WORK INSTRUCTIONS:
Each line from the one containing "O 0.472 6.263 1.515" to the end of the records should be copied exactly, and no other line.

SOURCE MATERIAL:
- Opening Delimiter -

Relaxed structures: amorphous In56Mg24Si20 oxide

A learned potential made each cell by melting and quenching, and DFT then relaxed it at 0 K.

A cell of the glass, with its volume free (In22Mg9O58Si8), relaxed in r2SCAN+rVV10:
97
Lattice="10.6617 0 0 0 10.6617 0 0 0 10.6617" pbc="T T T"
In 3.333 2.704 0.014
In 0.191 3.758 0.123
In 1.826 7.121 0.131
O 8.53 7.155 0.335
Mg 6.382 3.64 0.572
O 9.156 4.904 0.809
O 6.313 1.717 0.868
O 2.506 9.151 0.897
Si 9.666 0.919 1.149
O 5.719 7.145 1.237
O 1.823 3.487 1.274
O 9.521 2.489 1.359
O 4.766 10.444 1.366
O 0.472 6.263 1.515
O 0.558 0.442 1.581
O 3.175 6.227 1.642
Si 9.47 6.478 1.631
Mg 7.355 8.361 1.623
Si 5.219 1.287 1.963
O 3.9 2.225 1.95
Si 3.475 9.674 2.076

- Closing Delimiter -

YOUR RESPONSE:
O 0.472 6.263 1.515
O 0.558 0.442 1.581
O 3.175 6.227 1.642
Si 9.47 6.478 1.631
Mg 7.355 8.361 1.623
Si 5.219 1.287 1.963
O 3.9 2.225 1.95
Si 3.475 9.674 2.076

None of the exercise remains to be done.